INSTRUCTIONS TO FOLLOW: Your response should consist of every record, exactly as given.
····················
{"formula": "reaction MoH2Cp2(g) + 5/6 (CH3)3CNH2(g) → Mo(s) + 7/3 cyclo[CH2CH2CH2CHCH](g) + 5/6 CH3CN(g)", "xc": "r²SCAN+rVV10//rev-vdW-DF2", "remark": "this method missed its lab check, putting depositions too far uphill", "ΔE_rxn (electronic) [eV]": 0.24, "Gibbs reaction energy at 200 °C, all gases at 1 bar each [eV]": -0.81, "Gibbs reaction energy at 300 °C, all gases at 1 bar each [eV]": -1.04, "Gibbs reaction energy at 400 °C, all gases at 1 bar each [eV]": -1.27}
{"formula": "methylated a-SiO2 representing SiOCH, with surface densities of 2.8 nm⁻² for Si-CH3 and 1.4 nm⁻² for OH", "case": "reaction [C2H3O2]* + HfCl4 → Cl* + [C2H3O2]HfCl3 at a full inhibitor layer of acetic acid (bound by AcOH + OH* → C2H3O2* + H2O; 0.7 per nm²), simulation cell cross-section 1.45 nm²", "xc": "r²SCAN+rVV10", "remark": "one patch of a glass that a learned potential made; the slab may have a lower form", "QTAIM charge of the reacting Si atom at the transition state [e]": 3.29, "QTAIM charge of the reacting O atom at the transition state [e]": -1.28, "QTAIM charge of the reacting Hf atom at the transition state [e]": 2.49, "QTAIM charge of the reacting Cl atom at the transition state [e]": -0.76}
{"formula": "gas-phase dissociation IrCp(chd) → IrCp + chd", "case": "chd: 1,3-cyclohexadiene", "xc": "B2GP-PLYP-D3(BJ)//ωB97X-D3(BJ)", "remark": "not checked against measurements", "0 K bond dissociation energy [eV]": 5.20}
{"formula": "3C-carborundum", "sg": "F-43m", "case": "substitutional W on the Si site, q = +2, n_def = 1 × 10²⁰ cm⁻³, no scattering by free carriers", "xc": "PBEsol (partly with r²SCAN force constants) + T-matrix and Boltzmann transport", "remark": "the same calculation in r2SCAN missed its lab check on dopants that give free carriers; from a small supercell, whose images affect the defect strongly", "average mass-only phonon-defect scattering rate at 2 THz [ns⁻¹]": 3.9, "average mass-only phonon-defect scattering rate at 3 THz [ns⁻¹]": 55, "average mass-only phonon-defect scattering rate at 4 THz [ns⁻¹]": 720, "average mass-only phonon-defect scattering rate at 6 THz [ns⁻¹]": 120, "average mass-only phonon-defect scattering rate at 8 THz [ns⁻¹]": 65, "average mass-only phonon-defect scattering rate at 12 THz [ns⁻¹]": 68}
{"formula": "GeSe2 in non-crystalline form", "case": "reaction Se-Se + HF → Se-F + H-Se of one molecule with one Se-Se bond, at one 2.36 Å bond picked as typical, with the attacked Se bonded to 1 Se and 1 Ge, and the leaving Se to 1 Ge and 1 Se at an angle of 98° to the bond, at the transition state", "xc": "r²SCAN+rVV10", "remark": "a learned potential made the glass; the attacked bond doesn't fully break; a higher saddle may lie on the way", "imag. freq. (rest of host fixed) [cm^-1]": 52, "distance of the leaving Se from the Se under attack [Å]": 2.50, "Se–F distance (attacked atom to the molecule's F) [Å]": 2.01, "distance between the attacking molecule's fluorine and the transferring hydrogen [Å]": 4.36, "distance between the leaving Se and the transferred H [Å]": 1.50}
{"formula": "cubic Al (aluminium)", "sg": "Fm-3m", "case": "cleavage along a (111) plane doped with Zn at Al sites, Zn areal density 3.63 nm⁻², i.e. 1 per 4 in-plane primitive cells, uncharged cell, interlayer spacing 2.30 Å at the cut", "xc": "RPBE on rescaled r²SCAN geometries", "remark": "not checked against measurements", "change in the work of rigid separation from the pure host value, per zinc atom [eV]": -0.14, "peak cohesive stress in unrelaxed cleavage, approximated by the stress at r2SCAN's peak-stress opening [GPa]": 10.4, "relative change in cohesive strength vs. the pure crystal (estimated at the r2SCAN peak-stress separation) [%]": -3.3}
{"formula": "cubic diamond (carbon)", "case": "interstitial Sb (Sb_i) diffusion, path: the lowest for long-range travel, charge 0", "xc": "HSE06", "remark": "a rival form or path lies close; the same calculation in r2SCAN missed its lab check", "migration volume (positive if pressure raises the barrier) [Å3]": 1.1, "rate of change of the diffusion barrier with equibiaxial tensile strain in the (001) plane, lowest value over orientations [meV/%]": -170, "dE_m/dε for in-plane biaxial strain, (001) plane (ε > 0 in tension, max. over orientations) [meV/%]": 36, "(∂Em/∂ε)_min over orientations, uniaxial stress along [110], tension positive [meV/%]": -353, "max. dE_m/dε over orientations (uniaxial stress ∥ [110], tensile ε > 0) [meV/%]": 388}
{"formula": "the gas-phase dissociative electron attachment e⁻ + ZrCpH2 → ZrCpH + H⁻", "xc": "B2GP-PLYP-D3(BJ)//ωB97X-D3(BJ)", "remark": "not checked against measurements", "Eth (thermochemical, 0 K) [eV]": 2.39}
····················
OUTPUT FOR THIS TASK:
{"formula": "reaction MoH2Cp2(g) + 5/6 (CH3)3CNH2(g) → Mo(s) + 7/3 cyclo[CH2CH2CH2CHCH](g) + 5/6 CH3CN(g)", "xc": "r²SCAN+rVV10//rev-vdW-DF2", "remark": "this method missed its lab check, putting depositions too far uphill", "ΔE_rxn (electronic) [eV]": 0.24, "Gibbs reaction energy at 200 °C, all gases at 1 bar each [eV]": -0.81, "Gibbs reaction energy at 300 °C, all gases at 1 bar each [eV]": -1.04, "Gibbs reaction energy at 400 °C, all gases at 1 bar each [eV]": -1.27}
{"formula": "methylated a-SiO2 representing SiOCH, with surface densities of 2.8 nm⁻² for Si-CH3 and 1.4 nm⁻² for OH", "case": "reaction [C2H3O2]* + HfCl4 → Cl* + [C2H3O2]HfCl3 at a full inhibitor layer of acetic acid (bound by AcOH + OH* → C2H3O2* + H2O; 0.7 per nm²), simulation cell cross-section 1.45 nm²", "xc": "r²SCAN+rVV10", "remark": "one patch of a glass that a learned potential made; the slab may have a lower form", "QTAIM charge of the reacting Si atom at the transition state [e]": 3.29, "QTAIM charge of the reacting O atom at the transition state [e]": -1.28, "QTAIM charge of the reacting Hf atom at the transition state [e]": 2.49, "QTAIM charge of the reacting Cl atom at the transition state [e]": -0.76}
{"formula": "gas-phase dissociation IrCp(chd) → IrCp + chd", "case": "chd: 1,3-cyclohexadiene", "xc": "B2GP-PLYP-D3(BJ)//ωB97X-D3(BJ)", "remark": "not checked against measurements", "0 K bond dissociation energy [eV]": 5.20}
{"formula": "3C-carborundum", "sg": "F-43m", "case": "substitutional W on the Si site, q = +2, n_def = 1 × 10²⁰ cm⁻³, no scattering by free carriers", "xc": "PBEsol (partly with r²SCAN force constants) + T-matrix and Boltzmann transport", "remark": "the same calculation in r2SCAN missed its lab check on dopants that give free carriers; from a small supercell, whose images affect the defect strongly", "average mass-only phonon-defect scattering rate at 2 THz [ns⁻¹]": 3.9, "average mass-only phonon-defect scattering rate at 3 THz [ns⁻¹]": 55, "average mass-only phonon-defect scattering rate at 4 THz [ns⁻¹]": 720, "average mass-only phonon-defect scattering rate at 6 THz [ns⁻¹]": 120, "average mass-only phonon-defect scattering rate at 8 THz [ns⁻¹]": 65, "average mass-only phonon-defect scattering rate at 12 THz [ns⁻¹]": 68}
{"formula": "GeSe2 in non-crystalline form", "case": "reaction Se-Se + HF → Se-F + H-Se of one molecule with one Se-Se bond, at one 2.36 Å bond picked as typical, with the attacked Se bonded to 1 Se and 1 Ge, and the leaving Se to 1 Ge and 1 Se at an angle of 98° to the bond, at the transition state", "xc": "r²SCAN+rVV10", "remark": "a learned potential made the glass; the attacked bond doesn't fully break; a higher saddle may lie on the way", "imag. freq. (rest of host fixed) [cm^-1]": 52, "distance of the leaving Se from the Se under attack [Å]": 2.50, "Se–F distance (attacked atom to the molecule's F) [Å]": 2.01, "distance between the attacking molecule's fluorine and the transferring hydrogen [Å]": 4.36, "distance between the leaving Se and the transferred H [Å]": 1.50}
{"formula": "cubic Al (aluminium)", "sg": "Fm-3m", "case": "cleavage along a (111) plane doped with Zn at Al sites, Zn areal density 3.63 nm⁻², i.e. 1 per 4 in-plane primitive cells, uncharged cell, interlayer spacing 2.30 Å at the cut", "xc": "RPBE on rescaled r²SCAN geometries", "remark": "not checked against measurements", "change in the work of rigid separation from the pure host value, per zinc atom [eV]": -0.14, "peak cohesive stress in unrelaxed cleavage, approximated by the stress at r2SCAN's peak-stress opening [GPa]": 10.4, "relative change in cohesive strength vs. the pure crystal (estimated at the r2SCAN peak-stress separation) [%]": -3.3}
{"formula": "cubic diamond (carbon)", "case": "interstitial Sb (Sb_i) diffusion, path: the lowest for long-range travel, charge 0", "xc": "HSE06", "remark": "a rival form or path lies close; the same calculation in r2SCAN missed its lab check", "migration volume (positive if pressure raises the barrier) [Å3]": 1.1, "rate of change of the diffusion barrier with equibiaxial tensile strain in the (001) plane, lowest value over orientations [meV/%]": -170, "dE_m/dε for in-plane biaxial strain, (001) plane (ε > 0 in tension, max. over orientations) [meV/%]": 36, "(∂Em/∂ε)_min over orientations, uniaxial stress along [110], tension positive [meV/%]": -353, "max. dE_m/dε over orientations (uniaxial stress ∥ [110], tensile ε > 0) [meV/%]": 388}
{"formula": "the gas-phase dissociative electron attachment e⁻ + ZrCpH2 → ZrCpH + H⁻", "xc": "B2GP-PLYP-D3(BJ)//ωB97X-D3(BJ)", "remark": "not checked against measurements", "Eth (thermochemical, 0 K) [eV]": 2.39}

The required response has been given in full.